-- WORK INSTRUCTION --
Copy all of the data below exactly as it is given.

-- SUPPLIED INFORMATION --
★ ★ ★ ★ ★ ★ ★
r2SCAN + spin-orbit coupling run on NaLi2AsO4 (Pmn21), electrons finished: Seebeck coefficient S at T = 600 K and doping concentration 1e+18 cm⁻³ = -501 μV K⁻¹, Seebeck coefficient S at T = 600 K and doping concentration 1e+19 cm⁻³ = -306 μV K⁻¹, Seebeck coefficient S at T = 600 K and doping concentration 1e+20 cm⁻³ = -130 μV K⁻¹
HSE06 + spin-orbit coupling run on GaSnO(BO3) (Pnma), holes finished: Seebeck coefficient S at T = 600 K and doping concentration 1e+18 cm⁻³ = 662 μV K⁻¹, Seebeck coefficient S at T = 600 K and doping concentration 1e+19 cm⁻³ = 464 μV K⁻¹, Seebeck coefficient S at T = 600 K and doping concentration 1e+20 cm⁻³ = 269 μV K⁻¹, Seebeck coefficient S at T = 600 K and doping concentration 1e+21 cm⁻³ = 99 μV K⁻¹
r2SCAN + spin-orbit coupling run on GaOF (P41212, #92), conduction electrons finished: Seebeck coefficient S at T = 600 K and doping concentration 1e+18 cm⁻³ = -456 μV K⁻¹, Seebeck coefficient S at T = 600 K and doping concentration 1e+19 cm⁻³ = -262 μV K⁻¹, Seebeck coefficient S at T = 600 K and doping concentration 1e+20 cm⁻³ = -99 μV K⁻¹
HSE06 + spin-orbit coupling run on K3Cu3As2 (R-3m, #166), conduction electrons finished: Seebeck coefficient S at T = 600 K and doping concentration 1e+18 cm⁻³ = -612 μV K⁻¹, Seebeck coefficient S at T = 600 K and doping concentration 1e+19 cm⁻³ = -414 μV K⁻¹, Seebeck coefficient S at T = 600 K and doping concentration 1e+20 cm⁻³ = -226 μV K⁻¹, Seebeck coefficient S at T = 600 K and doping concentration 1e+21 cm⁻³ = -84 μV K⁻¹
★ ★ ★ ★ ★ ★ ★
-- TASK SOLUTION --
r2SCAN + spin-orbit coupling run on NaLi2AsO4 (Pmn21), electrons finished: Seebeck coefficient S at T = 600 K and doping concentration 1e+18 cm⁻³ = -501 μV K⁻¹, Seebeck coefficient S at T = 600 K and doping concentration 1e+19 cm⁻³ = -306 μV K⁻¹, Seebeck coefficient S at T = 600 K and doping concentration 1e+20 cm⁻³ = -130 μV K⁻¹
HSE06 + spin-orbit coupling run on GaSnO(BO3) (Pnma), holes finished: Seebeck coefficient S at T = 600 K and doping concentration 1e+18 cm⁻³ = 662 μV K⁻¹, Seebeck coefficient S at T = 600 K and doping concentration 1e+19 cm⁻³ = 464 μV K⁻¹, Seebeck coefficient S at T = 600 K and doping concentration 1e+20 cm⁻³ = 269 μV K⁻¹, Seebeck coefficient S at T = 600 K and doping concentration 1e+21 cm⁻³ = 99 μV K⁻¹
r2SCAN + spin-orbit coupling run on GaOF (P41212, #92), conduction electrons finished: Seebeck coefficient S at T = 600 K and doping concentration 1e+18 cm⁻³ = -456 μV K⁻¹, Seebeck coefficient S at T = 600 K and doping concentration 1e+19 cm⁻³ = -262 μV K⁻¹, Seebeck coefficient S at T = 600 K and doping concentration 1e+20 cm⁻³ = -99 μV K⁻¹
HSE06 + spin-orbit coupling run on K3Cu3As2 (R-3m, #166), conduction electrons finished: Seebeck coefficient S at T = 600 K and doping concentration 1e+18 cm⁻³ = -612 μV K⁻¹, Seebeck coefficient S at T = 600 K and doping concentration 1e+19 cm⁻³ = -414 μV K⁻¹, Seebeck coefficient S at T = 600 K and doping concentration 1e+20 cm⁻³ = -226 μV K⁻¹, Seebeck coefficient S at T = 600 K and doping concentration 1e+21 cm⁻³ = -84 μV K⁻¹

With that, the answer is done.